→ ACTIVITY: Beneath this line is the data. Output exactly the lines from the line with "crystal, system, theory, remark, result" to the line with "reactants -0.63 eV", both ends included, and nothing more.

────────────────────

Computed values

crystal, system, theory, remark, result
non-crystalline SiO2 with 4.1 surface OH groups per square nanometer, "reaction [C4H12NSi]* + Ru(cymene)(chd) → [C4H12NSi]Ru(cymene)* + chd (Ru(cymene)(chd) = (1,3-cyclohexadiene)(p-cymene)ruthenium) at a full inhibitor layer of bis(dimethylamino)dimethylsilane (bound by SiMe2(NMe2)2 + H* → SiC4H12N* + C2H7N; 2.1 per nm²), less one molecule per cell,, 1.45 nm² cell", HSE06-D3(BJ)//r²SCAN+rVV10, "not checked against measurements; from a constrained structure, not a true saddle; one patch of a glass that a learned potential made; the reference layer relaxed to a lower form; the slab has a lower form; the true top may be higher", saddle-point energy relative to the isolated reactants 1.84 eV; activation barrier relative to the adsorbed state 2.87 eV
clean W(110), "reaction MeSO3H → CH3O3S* + H* (by C-H scission; MeSO3H = methanesulfonic acid), 1.13 nm² cell", r²SCAN+rVV10, this method missed its lab check on barriers; a lower path may exist, saddle-point energy relative to the isolated reactants -0.63 eV
clean Ru(0001), "reaction Ru(C6H6)(chd) → Ru(chd)* + C6H6* (Ru(C6H6)(chd) = (benzene)(1,3-cyclohexadiene)ruthenium), 1.01 nm² cell", optB88-vdW//r²SCAN+rVV10, r2SCAN+rVV10 missed its lab check on barriers; a higher saddle may lie on the way; crowded by its periodic images; the saddle covers only part of the step, saddle-point energy relative to the isolated reactants -2.39 eV
non-crystalline Al2O3 with 7.2 surface OH groups per square nanometer, "reaction O-H* + MoO2Cl2 → O-MoO2Cl* + HCl at a full inhibitor layer of benzotriazole (bound by benzotriazole + OH* → C6H4N3* + H2O; 3.6 per nm²), less one molecule per cell,, 1.11 nm² cell", rev-vdW-DF2//r²SCAN+rVV10, not checked against measurements; one patch of a glass that a learned potential made; the slab has a lower form, "saddle-point energy relative to the isolated reactants -0.19 eV; activation barrier relative to the adsorbed state 0.99 eV; reaction energy to the adsorbed products, relative to the separated reactants -0.39 eV; net reaction energy with reactants and products at infinite separation -0.19 eV"
a-Si3N4 with 4.3 NH2/nm² and 4.3 NH/nm², "reaction N-H* + MoOF4 → N-MoOF3* + HF, 1.16 nm² cell", optB88-vdW//r²SCAN+rVV10, r2SCAN+rVV10 missed its lab check on barriers; its edge-sharing tetrahedra may be unusually reactive; one patch of a glass that a learned potential made; the slab has a lower form, saddle-point energy relative to the isolated reactants -0.74 eV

Crystal; Space group; Theory; Splitting between the top valence band and the next same-spin band [eV]
MnNa2S6Sn2; C2/m; DFT-r2SCAN; 0.16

────────────────────

→ EXERCISE RESULT:
crystal, system, theory, remark, result
non-crystalline SiO2 with 4.1 surface OH groups per square nanometer, "reaction [C4H12NSi]* + Ru(cymene)(chd) → [C4H12NSi]Ru(cymene)* + chd (Ru(cymene)(chd) = (1,3-cyclohexadiene)(p-cymene)ruthenium) at a full inhibitor layer of bis(dimethylamino)dimethylsilane (bound by SiMe2(NMe2)2 + H* → SiC4H12N* + C2H7N; 2.1 per nm²), less one molecule per cell,, 1.45 nm² cell", HSE06-D3(BJ)//r²SCAN+rVV10, "not checked against measurements; from a constrained structure, not a true saddle; one patch of a glass that a learned potential made; the reference layer relaxed to a lower form; the slab has a lower form; the true top may be higher", saddle-point energy relative to the isolated reactants 1.84 eV; activation barrier relative to the adsorbed state 2.87 eV
clean W(110), "reaction MeSO3H → CH3O3S* + H* (by C-H scission; MeSO3H = methanesulfonic acid), 1.13 nm² cell", r²SCAN+rVV10, this method missed its lab check on barriers; a lower path may exist, saddle-point energy relative to the isolated reactants -0.63 eV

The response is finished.